** TASK BRIEF **
Within the records below is a range that opens at the line with "CdO2Zn [Pmm2], neutral" and closes at the line with "amorphous SiO2 with". Return that range word for word, both ends included, and only that range.

** RAW DATA **
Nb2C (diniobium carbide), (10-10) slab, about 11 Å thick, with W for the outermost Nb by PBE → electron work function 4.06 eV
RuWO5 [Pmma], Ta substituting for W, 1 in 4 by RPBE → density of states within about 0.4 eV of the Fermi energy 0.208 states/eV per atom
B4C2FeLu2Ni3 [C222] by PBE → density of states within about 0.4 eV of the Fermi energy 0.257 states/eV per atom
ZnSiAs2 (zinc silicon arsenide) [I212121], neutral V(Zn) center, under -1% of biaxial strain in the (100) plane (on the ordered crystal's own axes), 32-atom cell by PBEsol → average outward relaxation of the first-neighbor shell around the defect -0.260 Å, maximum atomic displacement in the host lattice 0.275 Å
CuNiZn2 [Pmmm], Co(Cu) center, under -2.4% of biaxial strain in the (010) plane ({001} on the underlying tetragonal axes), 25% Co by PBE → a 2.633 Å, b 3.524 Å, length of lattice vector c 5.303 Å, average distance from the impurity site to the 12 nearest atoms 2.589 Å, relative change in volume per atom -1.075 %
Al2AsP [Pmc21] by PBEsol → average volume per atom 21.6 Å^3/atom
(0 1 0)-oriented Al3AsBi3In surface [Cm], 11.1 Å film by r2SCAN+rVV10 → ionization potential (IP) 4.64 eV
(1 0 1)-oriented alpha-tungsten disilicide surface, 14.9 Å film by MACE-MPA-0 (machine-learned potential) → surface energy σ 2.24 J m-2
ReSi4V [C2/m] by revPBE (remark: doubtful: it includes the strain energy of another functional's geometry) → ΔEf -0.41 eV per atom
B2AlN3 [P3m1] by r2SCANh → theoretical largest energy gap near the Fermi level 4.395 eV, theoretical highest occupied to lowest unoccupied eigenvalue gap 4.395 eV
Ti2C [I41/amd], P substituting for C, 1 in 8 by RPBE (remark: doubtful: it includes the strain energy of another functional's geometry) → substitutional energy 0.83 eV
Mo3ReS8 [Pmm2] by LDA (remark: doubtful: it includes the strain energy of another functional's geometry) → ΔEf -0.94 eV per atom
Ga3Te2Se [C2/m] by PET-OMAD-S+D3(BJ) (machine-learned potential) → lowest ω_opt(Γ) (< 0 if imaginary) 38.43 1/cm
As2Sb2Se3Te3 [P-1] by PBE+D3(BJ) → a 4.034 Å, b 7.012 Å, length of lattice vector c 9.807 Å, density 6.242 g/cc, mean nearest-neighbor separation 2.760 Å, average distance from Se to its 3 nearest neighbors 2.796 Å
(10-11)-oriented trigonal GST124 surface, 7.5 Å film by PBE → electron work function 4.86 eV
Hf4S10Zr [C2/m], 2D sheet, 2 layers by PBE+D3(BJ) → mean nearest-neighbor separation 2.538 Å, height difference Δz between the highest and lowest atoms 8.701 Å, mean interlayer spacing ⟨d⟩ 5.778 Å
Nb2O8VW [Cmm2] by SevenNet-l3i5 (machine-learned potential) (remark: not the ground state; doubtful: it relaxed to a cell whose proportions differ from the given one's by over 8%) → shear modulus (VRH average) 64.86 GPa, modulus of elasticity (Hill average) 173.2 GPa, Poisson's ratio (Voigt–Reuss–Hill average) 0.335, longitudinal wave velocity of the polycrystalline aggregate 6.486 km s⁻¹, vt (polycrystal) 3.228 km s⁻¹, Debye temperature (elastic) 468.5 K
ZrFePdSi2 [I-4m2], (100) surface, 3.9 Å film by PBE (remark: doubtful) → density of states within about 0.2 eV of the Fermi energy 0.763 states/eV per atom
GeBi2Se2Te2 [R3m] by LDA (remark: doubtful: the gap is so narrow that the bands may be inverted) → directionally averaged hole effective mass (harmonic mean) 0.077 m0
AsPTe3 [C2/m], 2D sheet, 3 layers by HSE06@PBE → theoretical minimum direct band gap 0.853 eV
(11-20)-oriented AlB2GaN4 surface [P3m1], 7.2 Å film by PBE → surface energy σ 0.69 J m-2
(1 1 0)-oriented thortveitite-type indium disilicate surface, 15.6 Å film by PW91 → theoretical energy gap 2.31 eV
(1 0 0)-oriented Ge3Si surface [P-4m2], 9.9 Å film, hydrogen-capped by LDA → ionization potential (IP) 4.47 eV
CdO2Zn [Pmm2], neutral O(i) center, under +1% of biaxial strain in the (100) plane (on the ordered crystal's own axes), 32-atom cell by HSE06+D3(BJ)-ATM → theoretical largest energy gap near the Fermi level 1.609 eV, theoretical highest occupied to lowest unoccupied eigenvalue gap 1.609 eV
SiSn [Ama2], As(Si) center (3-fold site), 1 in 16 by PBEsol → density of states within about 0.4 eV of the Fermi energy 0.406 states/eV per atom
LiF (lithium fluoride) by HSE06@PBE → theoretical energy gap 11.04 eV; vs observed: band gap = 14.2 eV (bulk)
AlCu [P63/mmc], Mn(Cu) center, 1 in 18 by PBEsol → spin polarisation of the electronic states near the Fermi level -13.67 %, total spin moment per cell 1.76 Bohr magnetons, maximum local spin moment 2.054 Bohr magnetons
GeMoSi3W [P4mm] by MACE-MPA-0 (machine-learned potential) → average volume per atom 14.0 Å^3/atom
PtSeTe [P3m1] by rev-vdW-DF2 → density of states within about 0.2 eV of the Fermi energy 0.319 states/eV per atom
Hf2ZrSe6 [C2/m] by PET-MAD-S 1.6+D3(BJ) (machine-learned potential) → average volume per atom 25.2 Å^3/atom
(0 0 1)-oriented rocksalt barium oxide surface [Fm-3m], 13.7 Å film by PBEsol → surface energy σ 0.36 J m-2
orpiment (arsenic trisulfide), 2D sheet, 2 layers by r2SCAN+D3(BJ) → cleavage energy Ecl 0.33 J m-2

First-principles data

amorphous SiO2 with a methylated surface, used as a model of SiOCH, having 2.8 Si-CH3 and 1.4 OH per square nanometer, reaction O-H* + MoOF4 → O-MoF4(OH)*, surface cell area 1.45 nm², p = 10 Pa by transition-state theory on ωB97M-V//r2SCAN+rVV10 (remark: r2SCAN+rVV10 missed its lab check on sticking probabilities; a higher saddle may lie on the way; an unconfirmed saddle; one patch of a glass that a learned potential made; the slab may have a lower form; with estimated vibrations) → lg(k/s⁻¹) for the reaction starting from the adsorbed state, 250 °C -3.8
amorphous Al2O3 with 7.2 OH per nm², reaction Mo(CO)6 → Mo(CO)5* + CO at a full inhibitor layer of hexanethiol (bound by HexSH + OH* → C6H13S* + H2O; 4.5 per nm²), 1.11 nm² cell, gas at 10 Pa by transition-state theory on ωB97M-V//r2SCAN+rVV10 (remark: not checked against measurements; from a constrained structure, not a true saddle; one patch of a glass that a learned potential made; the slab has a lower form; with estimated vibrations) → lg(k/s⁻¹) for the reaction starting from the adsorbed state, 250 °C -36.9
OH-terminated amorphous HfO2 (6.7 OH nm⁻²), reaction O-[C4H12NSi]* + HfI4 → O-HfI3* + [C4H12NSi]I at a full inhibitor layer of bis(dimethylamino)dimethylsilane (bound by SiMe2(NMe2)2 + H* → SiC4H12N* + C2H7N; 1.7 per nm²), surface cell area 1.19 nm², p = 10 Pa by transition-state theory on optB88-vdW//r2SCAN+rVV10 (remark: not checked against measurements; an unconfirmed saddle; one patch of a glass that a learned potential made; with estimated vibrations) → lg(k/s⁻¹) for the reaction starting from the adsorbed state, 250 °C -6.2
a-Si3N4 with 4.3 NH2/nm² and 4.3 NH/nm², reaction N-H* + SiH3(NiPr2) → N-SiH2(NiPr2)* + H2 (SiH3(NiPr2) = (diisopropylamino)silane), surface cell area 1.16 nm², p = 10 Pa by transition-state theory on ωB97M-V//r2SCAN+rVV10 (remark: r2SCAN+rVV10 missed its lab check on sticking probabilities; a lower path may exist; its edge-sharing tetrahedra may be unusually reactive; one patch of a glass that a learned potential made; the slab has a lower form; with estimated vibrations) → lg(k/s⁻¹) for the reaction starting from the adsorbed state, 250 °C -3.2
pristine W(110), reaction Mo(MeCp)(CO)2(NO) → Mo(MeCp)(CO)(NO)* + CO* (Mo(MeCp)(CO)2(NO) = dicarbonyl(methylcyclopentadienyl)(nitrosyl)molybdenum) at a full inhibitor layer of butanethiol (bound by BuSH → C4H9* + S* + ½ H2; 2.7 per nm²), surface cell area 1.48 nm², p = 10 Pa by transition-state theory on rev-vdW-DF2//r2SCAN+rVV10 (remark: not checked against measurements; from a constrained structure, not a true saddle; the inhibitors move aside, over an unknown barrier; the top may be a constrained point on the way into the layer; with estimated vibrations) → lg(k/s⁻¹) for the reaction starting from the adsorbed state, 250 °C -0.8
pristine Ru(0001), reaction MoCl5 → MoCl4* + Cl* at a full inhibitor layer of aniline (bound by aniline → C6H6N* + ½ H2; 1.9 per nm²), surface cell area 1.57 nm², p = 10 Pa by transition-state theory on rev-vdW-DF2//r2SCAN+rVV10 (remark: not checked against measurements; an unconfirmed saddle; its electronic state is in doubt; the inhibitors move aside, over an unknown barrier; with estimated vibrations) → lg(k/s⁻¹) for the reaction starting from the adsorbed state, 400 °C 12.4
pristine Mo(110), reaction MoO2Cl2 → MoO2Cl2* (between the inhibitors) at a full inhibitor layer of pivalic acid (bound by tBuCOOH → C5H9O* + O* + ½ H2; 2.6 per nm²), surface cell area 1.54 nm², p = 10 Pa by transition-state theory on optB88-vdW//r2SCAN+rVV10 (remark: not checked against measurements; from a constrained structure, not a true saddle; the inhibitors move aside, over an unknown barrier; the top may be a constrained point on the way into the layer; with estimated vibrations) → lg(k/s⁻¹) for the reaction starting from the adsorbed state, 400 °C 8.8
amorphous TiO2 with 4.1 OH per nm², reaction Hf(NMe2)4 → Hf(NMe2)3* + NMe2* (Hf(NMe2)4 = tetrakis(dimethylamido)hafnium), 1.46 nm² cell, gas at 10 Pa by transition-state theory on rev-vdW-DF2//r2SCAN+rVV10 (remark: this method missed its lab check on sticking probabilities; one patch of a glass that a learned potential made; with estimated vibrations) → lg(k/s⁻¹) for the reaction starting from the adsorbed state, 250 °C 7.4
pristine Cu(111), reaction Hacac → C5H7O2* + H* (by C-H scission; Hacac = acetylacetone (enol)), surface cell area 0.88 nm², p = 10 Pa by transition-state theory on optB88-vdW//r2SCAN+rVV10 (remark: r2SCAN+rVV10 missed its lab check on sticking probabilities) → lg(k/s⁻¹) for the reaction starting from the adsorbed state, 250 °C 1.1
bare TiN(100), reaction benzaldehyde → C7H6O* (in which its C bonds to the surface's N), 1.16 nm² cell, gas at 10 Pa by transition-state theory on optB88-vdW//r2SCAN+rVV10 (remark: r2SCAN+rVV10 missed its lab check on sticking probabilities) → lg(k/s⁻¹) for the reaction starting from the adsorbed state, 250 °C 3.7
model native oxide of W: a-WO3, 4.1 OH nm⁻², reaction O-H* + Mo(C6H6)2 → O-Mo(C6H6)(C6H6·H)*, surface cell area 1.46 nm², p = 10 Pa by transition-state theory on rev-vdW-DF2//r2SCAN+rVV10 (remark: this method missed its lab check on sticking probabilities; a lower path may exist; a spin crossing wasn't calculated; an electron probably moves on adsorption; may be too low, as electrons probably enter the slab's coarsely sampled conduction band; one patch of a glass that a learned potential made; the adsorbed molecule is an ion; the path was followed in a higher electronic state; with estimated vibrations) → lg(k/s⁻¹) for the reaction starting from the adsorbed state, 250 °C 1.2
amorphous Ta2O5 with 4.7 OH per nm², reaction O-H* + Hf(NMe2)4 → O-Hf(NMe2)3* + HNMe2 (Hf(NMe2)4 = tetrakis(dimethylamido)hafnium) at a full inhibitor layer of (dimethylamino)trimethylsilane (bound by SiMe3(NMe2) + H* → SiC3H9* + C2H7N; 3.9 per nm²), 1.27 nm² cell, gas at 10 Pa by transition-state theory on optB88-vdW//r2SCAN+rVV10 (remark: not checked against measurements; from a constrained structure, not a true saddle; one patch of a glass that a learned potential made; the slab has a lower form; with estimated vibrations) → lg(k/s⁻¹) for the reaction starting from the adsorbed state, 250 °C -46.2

** SOLUTION FOR THIS EXERCISE **
CdO2Zn [Pmm2], neutral O(i) center, under +1% of biaxial strain in the (100) plane (on the ordered crystal's own axes), 32-atom cell by HSE06+D3(BJ)-ATM → theoretical largest energy gap near the Fermi level 1.609 eV, theoretical highest occupied to lowest unoccupied eigenvalue gap 1.609 eV
SiSn [Ama2], As(Si) center (3-fold site), 1 in 16 by PBEsol → density of states within about 0.4 eV of the Fermi energy 0.406 states/eV per atom
LiF (lithium fluoride) by HSE06@PBE → theoretical energy gap 11.04 eV; vs observed: band gap = 14.2 eV (bulk)
AlCu [P63/mmc], Mn(Cu) center, 1 in 18 by PBEsol → spin polarisation of the electronic states near the Fermi level -13.67 %, total spin moment per cell 1.76 Bohr magnetons, maximum local spin moment 2.054 Bohr magnetons
GeMoSi3W [P4mm] by MACE-MPA-0 (machine-learned potential) → average volume per atom 14.0 Å^3/atom
PtSeTe [P3m1] by rev-vdW-DF2 → density of states within about 0.2 eV of the Fermi energy 0.319 states/eV per atom
Hf2ZrSe6 [C2/m] by PET-MAD-S 1.6+D3(BJ) (machine-learned potential) → average volume per atom 25.2 Å^3/atom
(0 0 1)-oriented rocksalt barium oxide surface [Fm-3m], 13.7 Å film by PBEsol → surface energy σ 0.36 J m-2
orpiment (arsenic trisulfide), 2D sheet, 2 layers by r2SCAN+D3(BJ) → cleavage energy Ecl 0.33 J m-2

First-principles data

amorphous SiO2 with a methylated surface, used as a model of SiOCH, having 2.8 Si-CH3 and 1.4 OH per square nanometer, reaction O-H* + MoOF4 → O-MoF4(OH)*, surface cell area 1.45 nm², p = 10 Pa by transition-state theory on ωB97M-V//r2SCAN+rVV10 (remark: r2SCAN+rVV10 missed its lab check on sticking probabilities; a higher saddle may lie on the way; an unconfirmed saddle; one patch of a glass that a learned potential made; the slab may have a lower form; with estimated vibrations) → lg(k/s⁻¹) for the reaction starting from the adsorbed state, 250 °C -3.8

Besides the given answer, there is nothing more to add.